- _What to produce_
Print, in exact form, the lines below from the one containing "- rhombohedral Pt7" through the one containing "- Zn2PI [R-3m]: ML-r2SCAN+rVV10", and omit all others.

Top of Excerpted records

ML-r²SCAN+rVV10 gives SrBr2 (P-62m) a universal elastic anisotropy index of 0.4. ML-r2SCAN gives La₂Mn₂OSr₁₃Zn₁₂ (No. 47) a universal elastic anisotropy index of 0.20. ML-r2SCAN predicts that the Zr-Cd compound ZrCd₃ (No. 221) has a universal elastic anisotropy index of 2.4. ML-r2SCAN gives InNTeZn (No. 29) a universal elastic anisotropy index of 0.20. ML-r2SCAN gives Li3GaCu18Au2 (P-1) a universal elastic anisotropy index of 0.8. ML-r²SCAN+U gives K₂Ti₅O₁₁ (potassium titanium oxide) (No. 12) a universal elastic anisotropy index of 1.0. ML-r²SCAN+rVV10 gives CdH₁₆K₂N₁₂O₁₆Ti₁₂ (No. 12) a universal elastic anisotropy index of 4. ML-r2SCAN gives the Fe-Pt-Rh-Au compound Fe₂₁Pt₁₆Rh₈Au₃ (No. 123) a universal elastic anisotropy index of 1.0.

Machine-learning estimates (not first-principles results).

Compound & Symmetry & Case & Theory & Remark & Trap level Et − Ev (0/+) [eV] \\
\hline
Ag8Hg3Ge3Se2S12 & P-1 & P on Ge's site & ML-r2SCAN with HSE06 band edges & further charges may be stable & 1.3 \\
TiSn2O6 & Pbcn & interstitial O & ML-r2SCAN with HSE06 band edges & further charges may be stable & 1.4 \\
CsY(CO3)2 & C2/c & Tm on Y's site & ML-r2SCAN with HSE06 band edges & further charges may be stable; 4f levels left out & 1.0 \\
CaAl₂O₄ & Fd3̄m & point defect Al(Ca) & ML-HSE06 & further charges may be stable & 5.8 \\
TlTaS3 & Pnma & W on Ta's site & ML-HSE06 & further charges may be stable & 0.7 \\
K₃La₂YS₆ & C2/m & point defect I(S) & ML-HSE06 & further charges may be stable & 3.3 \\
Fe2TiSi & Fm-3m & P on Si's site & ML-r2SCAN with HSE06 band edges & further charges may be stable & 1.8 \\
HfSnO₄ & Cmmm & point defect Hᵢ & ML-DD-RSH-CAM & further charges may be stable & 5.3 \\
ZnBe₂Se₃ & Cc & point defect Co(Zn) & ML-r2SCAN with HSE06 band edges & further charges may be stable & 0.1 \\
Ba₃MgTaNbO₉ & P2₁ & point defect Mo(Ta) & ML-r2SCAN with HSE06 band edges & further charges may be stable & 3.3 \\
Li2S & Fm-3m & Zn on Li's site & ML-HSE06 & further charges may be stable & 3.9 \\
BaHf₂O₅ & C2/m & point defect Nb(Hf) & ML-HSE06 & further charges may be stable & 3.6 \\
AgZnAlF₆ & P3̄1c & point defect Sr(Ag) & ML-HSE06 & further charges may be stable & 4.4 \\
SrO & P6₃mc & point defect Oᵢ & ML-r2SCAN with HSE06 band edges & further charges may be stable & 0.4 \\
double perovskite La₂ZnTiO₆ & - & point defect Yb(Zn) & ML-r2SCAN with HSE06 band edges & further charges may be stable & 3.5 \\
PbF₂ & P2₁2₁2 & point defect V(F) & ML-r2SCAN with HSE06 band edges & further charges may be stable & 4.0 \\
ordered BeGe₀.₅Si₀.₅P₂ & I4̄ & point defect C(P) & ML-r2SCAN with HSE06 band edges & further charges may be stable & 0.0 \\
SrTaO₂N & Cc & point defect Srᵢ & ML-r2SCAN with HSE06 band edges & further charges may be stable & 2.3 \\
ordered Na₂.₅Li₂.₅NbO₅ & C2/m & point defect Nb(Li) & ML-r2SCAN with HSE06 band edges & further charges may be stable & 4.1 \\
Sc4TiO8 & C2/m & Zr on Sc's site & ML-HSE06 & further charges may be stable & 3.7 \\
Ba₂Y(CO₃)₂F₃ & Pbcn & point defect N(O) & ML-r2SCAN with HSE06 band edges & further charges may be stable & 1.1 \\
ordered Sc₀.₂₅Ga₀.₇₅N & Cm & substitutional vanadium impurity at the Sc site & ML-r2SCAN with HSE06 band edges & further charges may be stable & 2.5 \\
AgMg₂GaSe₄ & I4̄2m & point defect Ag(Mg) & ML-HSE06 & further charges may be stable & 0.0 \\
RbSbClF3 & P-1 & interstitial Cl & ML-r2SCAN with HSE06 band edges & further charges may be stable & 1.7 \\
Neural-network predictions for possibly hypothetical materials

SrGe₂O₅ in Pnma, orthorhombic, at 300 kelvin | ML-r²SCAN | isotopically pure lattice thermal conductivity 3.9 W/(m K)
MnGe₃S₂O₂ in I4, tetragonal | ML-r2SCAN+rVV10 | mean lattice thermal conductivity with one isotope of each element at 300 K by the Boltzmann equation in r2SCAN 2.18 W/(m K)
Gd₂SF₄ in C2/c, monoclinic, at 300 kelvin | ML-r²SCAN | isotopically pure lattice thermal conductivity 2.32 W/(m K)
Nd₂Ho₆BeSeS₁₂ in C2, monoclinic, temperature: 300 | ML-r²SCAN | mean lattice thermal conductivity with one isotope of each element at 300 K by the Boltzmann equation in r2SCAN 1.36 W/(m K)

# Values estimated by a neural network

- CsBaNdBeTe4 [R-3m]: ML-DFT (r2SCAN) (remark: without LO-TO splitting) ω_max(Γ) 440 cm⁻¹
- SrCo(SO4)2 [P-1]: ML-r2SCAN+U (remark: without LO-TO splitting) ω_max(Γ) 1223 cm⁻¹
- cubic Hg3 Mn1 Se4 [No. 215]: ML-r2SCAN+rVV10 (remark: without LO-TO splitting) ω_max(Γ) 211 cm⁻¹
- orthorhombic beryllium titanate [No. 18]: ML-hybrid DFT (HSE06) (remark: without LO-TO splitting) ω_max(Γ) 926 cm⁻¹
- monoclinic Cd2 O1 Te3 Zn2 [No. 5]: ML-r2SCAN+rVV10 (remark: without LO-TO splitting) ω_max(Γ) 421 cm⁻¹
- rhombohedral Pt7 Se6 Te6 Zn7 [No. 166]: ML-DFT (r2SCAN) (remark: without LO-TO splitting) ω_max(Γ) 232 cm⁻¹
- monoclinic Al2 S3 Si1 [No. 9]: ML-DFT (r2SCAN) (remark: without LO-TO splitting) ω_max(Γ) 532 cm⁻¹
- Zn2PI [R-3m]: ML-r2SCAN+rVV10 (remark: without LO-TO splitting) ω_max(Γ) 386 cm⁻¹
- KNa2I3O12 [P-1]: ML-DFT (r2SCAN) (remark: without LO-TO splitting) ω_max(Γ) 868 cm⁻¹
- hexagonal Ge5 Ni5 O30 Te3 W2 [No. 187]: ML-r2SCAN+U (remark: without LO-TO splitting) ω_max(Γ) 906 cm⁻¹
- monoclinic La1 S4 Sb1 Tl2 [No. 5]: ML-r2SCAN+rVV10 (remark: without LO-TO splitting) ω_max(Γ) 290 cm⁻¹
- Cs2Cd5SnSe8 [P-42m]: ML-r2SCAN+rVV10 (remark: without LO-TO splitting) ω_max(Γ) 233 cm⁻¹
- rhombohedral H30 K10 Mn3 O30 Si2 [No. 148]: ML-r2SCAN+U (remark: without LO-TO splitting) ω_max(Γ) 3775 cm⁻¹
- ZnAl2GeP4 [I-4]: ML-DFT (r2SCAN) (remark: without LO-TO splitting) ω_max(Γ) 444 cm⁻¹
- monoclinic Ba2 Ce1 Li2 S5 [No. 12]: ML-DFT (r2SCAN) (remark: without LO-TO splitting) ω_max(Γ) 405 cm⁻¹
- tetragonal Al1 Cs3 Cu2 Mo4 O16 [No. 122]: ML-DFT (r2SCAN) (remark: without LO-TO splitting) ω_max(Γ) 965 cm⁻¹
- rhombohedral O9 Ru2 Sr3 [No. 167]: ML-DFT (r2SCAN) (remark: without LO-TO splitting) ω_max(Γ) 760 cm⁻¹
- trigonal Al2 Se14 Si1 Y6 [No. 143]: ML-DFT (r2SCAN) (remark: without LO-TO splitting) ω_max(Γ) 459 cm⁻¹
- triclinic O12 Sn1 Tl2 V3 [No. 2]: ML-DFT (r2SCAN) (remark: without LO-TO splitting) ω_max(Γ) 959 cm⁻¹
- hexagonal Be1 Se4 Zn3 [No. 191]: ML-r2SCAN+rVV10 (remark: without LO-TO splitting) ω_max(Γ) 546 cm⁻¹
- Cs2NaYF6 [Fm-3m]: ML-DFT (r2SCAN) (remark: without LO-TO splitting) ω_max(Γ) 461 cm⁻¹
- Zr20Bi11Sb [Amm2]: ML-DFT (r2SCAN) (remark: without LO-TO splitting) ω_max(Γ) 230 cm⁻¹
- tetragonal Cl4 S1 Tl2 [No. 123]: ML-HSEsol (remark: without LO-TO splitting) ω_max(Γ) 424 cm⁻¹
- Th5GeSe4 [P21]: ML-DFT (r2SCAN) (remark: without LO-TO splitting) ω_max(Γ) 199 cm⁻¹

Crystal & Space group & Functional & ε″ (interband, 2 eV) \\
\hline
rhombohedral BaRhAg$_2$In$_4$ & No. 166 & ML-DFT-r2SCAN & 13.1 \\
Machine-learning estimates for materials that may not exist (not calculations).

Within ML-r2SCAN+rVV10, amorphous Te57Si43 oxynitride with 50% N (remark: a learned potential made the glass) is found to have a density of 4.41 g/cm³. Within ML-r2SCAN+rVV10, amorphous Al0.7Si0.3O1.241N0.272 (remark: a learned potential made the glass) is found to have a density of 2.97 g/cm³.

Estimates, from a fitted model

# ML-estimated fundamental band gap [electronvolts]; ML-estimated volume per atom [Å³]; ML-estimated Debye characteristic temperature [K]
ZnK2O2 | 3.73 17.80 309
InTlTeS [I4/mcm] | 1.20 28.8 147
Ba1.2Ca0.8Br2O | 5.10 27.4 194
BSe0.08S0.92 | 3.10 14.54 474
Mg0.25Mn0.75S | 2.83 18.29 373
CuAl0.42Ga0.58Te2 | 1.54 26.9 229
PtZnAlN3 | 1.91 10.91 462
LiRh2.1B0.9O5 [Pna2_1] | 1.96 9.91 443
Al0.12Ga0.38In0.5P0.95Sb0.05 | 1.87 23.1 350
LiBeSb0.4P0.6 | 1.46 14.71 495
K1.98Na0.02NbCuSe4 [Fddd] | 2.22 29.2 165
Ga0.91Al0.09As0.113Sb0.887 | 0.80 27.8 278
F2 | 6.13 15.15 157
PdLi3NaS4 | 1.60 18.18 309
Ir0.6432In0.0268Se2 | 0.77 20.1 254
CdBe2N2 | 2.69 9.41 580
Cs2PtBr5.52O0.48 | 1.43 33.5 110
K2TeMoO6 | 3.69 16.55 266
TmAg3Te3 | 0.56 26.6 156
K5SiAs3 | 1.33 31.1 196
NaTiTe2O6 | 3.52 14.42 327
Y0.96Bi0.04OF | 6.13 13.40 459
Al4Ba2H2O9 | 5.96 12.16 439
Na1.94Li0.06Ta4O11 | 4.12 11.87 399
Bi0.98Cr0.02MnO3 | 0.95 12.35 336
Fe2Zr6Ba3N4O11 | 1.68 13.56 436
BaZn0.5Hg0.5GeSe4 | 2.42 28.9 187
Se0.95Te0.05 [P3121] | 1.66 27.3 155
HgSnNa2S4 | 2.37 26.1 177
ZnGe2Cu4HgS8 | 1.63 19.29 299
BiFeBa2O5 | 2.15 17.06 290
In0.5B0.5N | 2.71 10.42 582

Bottom of Excerpted records
Top of Excerpted records

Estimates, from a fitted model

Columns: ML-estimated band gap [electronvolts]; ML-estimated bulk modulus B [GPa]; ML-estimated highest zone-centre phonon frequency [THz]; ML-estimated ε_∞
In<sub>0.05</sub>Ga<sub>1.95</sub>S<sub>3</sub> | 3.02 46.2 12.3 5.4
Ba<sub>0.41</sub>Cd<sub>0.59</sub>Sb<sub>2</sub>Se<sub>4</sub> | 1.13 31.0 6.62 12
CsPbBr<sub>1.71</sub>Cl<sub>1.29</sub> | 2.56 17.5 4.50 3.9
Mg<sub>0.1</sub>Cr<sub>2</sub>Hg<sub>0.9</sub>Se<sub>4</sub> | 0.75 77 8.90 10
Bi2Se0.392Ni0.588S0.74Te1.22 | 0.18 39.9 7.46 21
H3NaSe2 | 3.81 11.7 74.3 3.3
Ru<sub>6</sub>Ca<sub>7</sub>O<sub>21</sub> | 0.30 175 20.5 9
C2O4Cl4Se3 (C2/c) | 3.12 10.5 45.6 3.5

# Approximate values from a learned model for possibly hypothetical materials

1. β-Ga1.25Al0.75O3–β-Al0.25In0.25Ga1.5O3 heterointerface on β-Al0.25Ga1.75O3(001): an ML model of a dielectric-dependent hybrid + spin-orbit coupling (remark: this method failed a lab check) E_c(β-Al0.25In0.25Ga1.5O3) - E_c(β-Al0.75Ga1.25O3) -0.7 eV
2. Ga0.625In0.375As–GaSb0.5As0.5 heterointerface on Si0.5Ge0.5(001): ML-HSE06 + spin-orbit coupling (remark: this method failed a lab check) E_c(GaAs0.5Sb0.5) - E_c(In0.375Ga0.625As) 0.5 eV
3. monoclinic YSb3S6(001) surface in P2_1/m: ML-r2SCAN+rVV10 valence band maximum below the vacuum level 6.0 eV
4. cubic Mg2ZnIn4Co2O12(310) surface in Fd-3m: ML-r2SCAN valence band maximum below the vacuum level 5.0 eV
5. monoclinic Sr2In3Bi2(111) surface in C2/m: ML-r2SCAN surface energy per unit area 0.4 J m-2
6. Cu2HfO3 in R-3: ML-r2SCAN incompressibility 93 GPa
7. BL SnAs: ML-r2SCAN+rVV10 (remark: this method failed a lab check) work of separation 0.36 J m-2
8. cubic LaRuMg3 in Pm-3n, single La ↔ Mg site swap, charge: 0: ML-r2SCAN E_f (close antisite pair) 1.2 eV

Bottom of Excerpted records
Top of Excerpted records

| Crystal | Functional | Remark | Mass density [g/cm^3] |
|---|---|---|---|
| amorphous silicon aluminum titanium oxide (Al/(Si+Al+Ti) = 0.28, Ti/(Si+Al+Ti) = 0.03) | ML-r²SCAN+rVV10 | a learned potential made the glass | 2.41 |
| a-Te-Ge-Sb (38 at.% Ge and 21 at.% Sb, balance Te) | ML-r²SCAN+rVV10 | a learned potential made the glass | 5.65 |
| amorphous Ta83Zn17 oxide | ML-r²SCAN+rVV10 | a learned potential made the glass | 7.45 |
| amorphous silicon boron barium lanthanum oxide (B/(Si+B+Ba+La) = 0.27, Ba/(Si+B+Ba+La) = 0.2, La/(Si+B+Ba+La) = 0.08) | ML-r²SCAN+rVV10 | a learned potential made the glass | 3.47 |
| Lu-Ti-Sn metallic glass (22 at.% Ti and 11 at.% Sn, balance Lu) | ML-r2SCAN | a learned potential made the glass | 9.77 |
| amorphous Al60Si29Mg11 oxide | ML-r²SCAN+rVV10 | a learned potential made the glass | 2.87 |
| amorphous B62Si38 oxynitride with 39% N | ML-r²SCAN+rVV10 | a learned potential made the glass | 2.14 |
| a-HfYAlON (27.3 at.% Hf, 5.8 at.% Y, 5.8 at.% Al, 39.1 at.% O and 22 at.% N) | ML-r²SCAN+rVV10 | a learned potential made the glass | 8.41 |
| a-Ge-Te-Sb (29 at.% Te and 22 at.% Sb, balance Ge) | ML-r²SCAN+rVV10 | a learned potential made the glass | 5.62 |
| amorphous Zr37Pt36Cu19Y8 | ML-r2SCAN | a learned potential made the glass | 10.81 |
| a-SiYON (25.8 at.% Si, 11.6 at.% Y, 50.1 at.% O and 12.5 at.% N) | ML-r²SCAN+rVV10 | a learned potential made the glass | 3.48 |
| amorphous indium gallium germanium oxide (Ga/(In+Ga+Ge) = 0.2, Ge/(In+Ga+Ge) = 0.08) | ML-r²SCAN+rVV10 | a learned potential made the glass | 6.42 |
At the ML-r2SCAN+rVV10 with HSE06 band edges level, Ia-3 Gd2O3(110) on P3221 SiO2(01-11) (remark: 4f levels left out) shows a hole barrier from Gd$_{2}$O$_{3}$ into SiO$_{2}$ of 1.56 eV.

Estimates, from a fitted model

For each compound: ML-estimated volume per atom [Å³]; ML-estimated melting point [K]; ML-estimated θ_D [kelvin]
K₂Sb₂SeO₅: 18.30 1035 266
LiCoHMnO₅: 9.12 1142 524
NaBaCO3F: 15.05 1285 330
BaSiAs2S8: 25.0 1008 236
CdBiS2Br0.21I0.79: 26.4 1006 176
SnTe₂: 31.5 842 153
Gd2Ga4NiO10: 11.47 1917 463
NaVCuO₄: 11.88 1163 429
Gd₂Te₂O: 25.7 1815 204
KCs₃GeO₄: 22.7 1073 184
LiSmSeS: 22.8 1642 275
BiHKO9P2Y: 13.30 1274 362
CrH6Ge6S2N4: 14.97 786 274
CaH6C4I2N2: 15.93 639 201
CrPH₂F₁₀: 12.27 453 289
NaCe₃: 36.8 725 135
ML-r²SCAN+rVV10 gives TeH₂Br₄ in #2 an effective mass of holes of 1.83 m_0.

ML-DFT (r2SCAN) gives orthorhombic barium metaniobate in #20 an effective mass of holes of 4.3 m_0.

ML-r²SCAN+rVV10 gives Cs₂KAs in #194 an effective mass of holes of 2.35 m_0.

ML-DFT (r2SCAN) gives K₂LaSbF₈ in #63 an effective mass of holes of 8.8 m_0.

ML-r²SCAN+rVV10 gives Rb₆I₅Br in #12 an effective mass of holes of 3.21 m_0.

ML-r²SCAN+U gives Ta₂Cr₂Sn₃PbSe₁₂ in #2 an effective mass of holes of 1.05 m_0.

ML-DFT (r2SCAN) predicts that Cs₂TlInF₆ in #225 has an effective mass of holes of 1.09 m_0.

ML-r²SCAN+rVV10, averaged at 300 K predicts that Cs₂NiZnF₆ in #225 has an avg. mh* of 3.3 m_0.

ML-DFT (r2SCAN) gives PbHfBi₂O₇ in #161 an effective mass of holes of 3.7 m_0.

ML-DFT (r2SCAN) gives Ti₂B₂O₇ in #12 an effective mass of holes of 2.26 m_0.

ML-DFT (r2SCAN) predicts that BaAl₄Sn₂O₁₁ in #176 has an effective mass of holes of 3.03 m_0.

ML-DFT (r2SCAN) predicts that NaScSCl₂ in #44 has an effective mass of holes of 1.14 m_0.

Bottom of Excerpted records

- _Solution to the exercise_
- rhombohedral Pt7 Se6 Te6 Zn7 [No. 166]: ML-DFT (r2SCAN) (remark: without LO-TO splitting) ω_max(Γ) 232 cm⁻¹
- monoclinic Al2 S3 Si1 [No. 9]: ML-DFT (r2SCAN) (remark: without LO-TO splitting) ω_max(Γ) 532 cm⁻¹
- Zn2PI [R-3m]: ML-r2SCAN+rVV10 (remark: without LO-TO splitting) ω_max(Γ) 386 cm⁻¹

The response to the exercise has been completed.